▶ [Exercise brief]:
Word for word, copy every line of the data.

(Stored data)
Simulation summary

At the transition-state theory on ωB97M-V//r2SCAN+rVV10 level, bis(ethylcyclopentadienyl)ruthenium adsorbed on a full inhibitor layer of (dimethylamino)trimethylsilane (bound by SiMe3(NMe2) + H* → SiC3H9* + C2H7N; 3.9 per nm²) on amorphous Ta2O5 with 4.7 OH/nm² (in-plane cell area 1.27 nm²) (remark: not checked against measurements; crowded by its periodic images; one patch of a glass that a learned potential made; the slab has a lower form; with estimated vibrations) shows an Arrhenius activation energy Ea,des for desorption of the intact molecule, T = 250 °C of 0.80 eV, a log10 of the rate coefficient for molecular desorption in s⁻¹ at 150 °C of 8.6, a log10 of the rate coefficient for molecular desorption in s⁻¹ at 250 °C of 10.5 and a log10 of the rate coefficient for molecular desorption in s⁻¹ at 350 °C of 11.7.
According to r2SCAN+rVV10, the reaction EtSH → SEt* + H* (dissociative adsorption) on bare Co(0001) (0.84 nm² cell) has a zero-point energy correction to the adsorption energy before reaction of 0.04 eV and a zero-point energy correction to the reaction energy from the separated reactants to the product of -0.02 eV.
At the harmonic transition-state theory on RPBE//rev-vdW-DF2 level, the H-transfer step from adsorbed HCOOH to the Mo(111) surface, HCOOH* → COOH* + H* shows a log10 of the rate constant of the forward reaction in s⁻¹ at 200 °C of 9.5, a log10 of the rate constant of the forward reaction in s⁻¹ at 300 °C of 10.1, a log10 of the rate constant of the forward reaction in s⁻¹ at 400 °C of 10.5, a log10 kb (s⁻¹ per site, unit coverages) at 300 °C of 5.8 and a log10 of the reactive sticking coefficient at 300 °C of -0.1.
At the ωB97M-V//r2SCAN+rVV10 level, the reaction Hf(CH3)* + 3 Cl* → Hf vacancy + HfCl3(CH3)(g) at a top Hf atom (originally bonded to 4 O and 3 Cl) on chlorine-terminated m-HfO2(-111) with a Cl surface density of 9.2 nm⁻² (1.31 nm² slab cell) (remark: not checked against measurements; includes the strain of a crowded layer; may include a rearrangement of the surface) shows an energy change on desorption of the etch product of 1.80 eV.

▶ [Written response]:
Simulation summary

At the transition-state theory on ωB97M-V//r2SCAN+rVV10 level, bis(ethylcyclopentadienyl)ruthenium adsorbed on a full inhibitor layer of (dimethylamino)trimethylsilane (bound by SiMe3(NMe2) + H* → SiC3H9* + C2H7N; 3.9 per nm²) on amorphous Ta2O5 with 4.7 OH/nm² (in-plane cell area 1.27 nm²) (remark: not checked against measurements; crowded by its periodic images; one patch of a glass that a learned potential made; the slab has a lower form; with estimated vibrations) shows an Arrhenius activation energy Ea,des for desorption of the intact molecule, T = 250 °C of 0.80 eV, a log10 of the rate coefficient for molecular desorption in s⁻¹ at 150 °C of 8.6, a log10 of the rate coefficient for molecular desorption in s⁻¹ at 250 °C of 10.5 and a log10 of the rate coefficient for molecular desorption in s⁻¹ at 350 °C of 11.7.
According to r2SCAN+rVV10, the reaction EtSH → SEt* + H* (dissociative adsorption) on bare Co(0001) (0.84 nm² cell) has a zero-point energy correction to the adsorption energy before reaction of 0.04 eV and a zero-point energy correction to the reaction energy from the separated reactants to the product of -0.02 eV.
At the harmonic transition-state theory on RPBE//rev-vdW-DF2 level, the H-transfer step from adsorbed HCOOH to the Mo(111) surface, HCOOH* → COOH* + H* shows a log10 of the rate constant of the forward reaction in s⁻¹ at 200 °C of 9.5, a log10 of the rate constant of the forward reaction in s⁻¹ at 300 °C of 10.1, a log10 of the rate constant of the forward reaction in s⁻¹ at 400 °C of 10.5, a log10 kb (s⁻¹ per site, unit coverages) at 300 °C of 5.8 and a log10 of the reactive sticking coefficient at 300 °C of -0.1.
At the ωB97M-V//r2SCAN+rVV10 level, the reaction Hf(CH3)* + 3 Cl* → Hf vacancy + HfCl3(CH3)(g) at a top Hf atom (originally bonded to 4 O and 3 Cl) on chlorine-terminated m-HfO2(-111) with a Cl surface density of 9.2 nm⁻² (1.31 nm² slab cell) (remark: not checked against measurements; includes the strain of a crowded layer; may include a rearrangement of the surface) shows an energy change on desorption of the etch product of 1.80 eV.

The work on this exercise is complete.